**HOW TO COMPLETE THIS TASK**
Would you transcribe the line that holds "Lu2Ge2O7 (C2/m) by", plus every line beneath it through the end of the data, exactly and with nothing added?

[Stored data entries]
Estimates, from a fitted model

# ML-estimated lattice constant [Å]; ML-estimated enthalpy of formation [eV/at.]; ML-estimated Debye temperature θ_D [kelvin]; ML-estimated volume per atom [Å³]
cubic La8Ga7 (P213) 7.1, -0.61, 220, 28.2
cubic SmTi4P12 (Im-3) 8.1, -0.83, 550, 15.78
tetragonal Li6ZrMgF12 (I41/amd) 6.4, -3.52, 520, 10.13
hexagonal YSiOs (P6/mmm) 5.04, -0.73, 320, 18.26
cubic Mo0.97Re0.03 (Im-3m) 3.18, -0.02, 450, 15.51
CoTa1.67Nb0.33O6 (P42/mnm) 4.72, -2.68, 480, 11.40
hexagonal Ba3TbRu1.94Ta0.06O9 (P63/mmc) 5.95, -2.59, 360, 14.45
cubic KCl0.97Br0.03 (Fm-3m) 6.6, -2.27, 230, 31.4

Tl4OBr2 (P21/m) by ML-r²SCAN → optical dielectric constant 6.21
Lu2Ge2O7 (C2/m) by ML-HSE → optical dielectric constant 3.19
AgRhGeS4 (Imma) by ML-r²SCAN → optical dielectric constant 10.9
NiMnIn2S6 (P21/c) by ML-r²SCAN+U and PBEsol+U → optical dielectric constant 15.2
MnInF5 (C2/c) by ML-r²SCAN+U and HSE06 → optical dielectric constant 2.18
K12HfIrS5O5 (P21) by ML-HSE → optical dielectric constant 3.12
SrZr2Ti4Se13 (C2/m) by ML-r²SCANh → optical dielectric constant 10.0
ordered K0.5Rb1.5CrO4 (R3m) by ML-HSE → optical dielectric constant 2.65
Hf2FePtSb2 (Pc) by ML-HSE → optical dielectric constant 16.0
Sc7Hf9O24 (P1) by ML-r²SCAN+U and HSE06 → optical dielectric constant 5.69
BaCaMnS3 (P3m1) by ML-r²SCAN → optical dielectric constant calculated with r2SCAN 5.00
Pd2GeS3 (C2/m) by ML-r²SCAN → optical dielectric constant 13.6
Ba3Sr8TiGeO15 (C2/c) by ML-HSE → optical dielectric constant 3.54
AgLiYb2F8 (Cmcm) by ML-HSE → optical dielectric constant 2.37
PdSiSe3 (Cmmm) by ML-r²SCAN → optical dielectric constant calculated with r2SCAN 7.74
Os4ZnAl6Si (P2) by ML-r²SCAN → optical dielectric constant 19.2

**SOLUTION TO THE EXERCISE**
Lu2Ge2O7 (C2/m) by ML-HSE → optical dielectric constant 3.19
AgRhGeS4 (Imma) by ML-r²SCAN → optical dielectric constant 10.9
NiMnIn2S6 (P21/c) by ML-r²SCAN+U and PBEsol+U → optical dielectric constant 15.2
MnInF5 (C2/c) by ML-r²SCAN+U and HSE06 → optical dielectric constant 2.18
K12HfIrS5O5 (P21) by ML-HSE → optical dielectric constant 3.12
SrZr2Ti4Se13 (C2/m) by ML-r²SCANh → optical dielectric constant 10.0
ordered K0.5Rb1.5CrO4 (R3m) by ML-HSE → optical dielectric constant 2.65
Hf2FePtSb2 (Pc) by ML-HSE → optical dielectric constant 16.0
Sc7Hf9O24 (P1) by ML-r²SCAN+U and HSE06 → optical dielectric constant 5.69
BaCaMnS3 (P3m1) by ML-r²SCAN → optical dielectric constant calculated with r2SCAN 5.00
Pd2GeS3 (C2/m) by ML-r²SCAN → optical dielectric constant 13.6
Ba3Sr8TiGeO15 (C2/c) by ML-HSE → optical dielectric constant 3.54
AgLiYb2F8 (Cmcm) by ML-HSE → optical dielectric constant 2.37
PdSiSe3 (Cmmm) by ML-r²SCAN → optical dielectric constant calculated with r2SCAN 7.74
Os4ZnAl6Si (P2) by ML-r²SCAN → optical dielectric constant 19.2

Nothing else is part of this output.